_Exercise instructions_
Should the word "meta" occur in a line of the records, copy that line.

• • •

First-principles data

Compound	Space group	Case	Functional	Remark	Result
SnInAg	Cm	+2% biaxial strain in the (010) plane, other dimensions held	GGA-PBE	doubtful	shortest distance from Ag to its first shell of neighbours 3.124 Å
AlAgSb4O12	P2/m	-	GGA-PBEsol	-	shortest distance from Ag to its first shell of neighbours 2.274 Å; longest distance from Ag to its first shell of neighbours 2.315 Å
SnCuInAg	Pm	-	GGA-PBEsol	-	shortest distance from Ag to its first shell of neighbours 2.667 Å; longest distance from Ag to its first shell of neighbours 3.338 Å
scheelite-type AgTcO4	I41/a	+3% uniaxial strain along [001]	r2SCAN meta-GGA	doubtful	shortest distance from Ag to its first shell of neighbours 2.530 Å; longest distance from Ag to its first shell of neighbours 2.556 Å
Cu4AgAs3S4	Pm	-	GGA-PBE	-	shortest distance from Ag to its first shell of neighbours 2.445 Å; longest distance from Ag to its first shell of neighbours 2.774 Å
CuLiAg2Lu4S8	Cm	-	GGA-PBEsol	-	shortest distance from Ag to its first shell of neighbours 2.422 Å; longest distance from Ag to its first shell of neighbours 2.548 Å
Ag2Na3Cl5	C2/m	-	GGA-PBE	-	shortest distance from Ag to its first shell of neighbours 2.815 Å; longest distance from Ag to its first shell of neighbours 2.816 Å
Ag3Ir3Mo2W4	Pm	-	r2SCAN meta-GGA	-	shortest distance from Ag to its first shell of neighbours 2.746 Å; longest distance from Ag to its first shell of neighbours 2.880 Å
Al5Cu4Ag	C2/m	-	r2SCAN meta-GGA	-	shortest distance from Ag to its first shell of neighbours 2.651 Å; longest distance from Ag to its first shell of neighbours 2.735 Å
AuAg	Pm	-	GGA-PBEsol	-	shortest distance from Ag to its first shell of neighbours 2.850 Å; longest distance from Ag to its first shell of neighbours 2.907 Å
Na5AgF6	P2/m	-	GGA-PBE	-	shortest distance from Ag to its first shell of neighbours 2.434 Å; longest distance from Ag to its first shell of neighbours 2.512 Å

• • •

_Output for this exercise_
scheelite-type AgTcO4	I41/a	+3% uniaxial strain along [001]	r2SCAN meta-GGA	doubtful	shortest distance from Ag to its first shell of neighbours 2.530 Å; longest distance from Ag to its first shell of neighbours 2.556 Å
Ag3Ir3Mo2W4	Pm	-	r2SCAN meta-GGA	-	shortest distance from Ag to its first shell of neighbours 2.746 Å; longest distance from Ag to its first shell of neighbours 2.880 Å
Al5Cu4Ag	C2/m	-	r2SCAN meta-GGA	-	shortest distance from Ag to its first shell of neighbours 2.651 Å; longest distance from Ag to its first shell of neighbours 2.735 Å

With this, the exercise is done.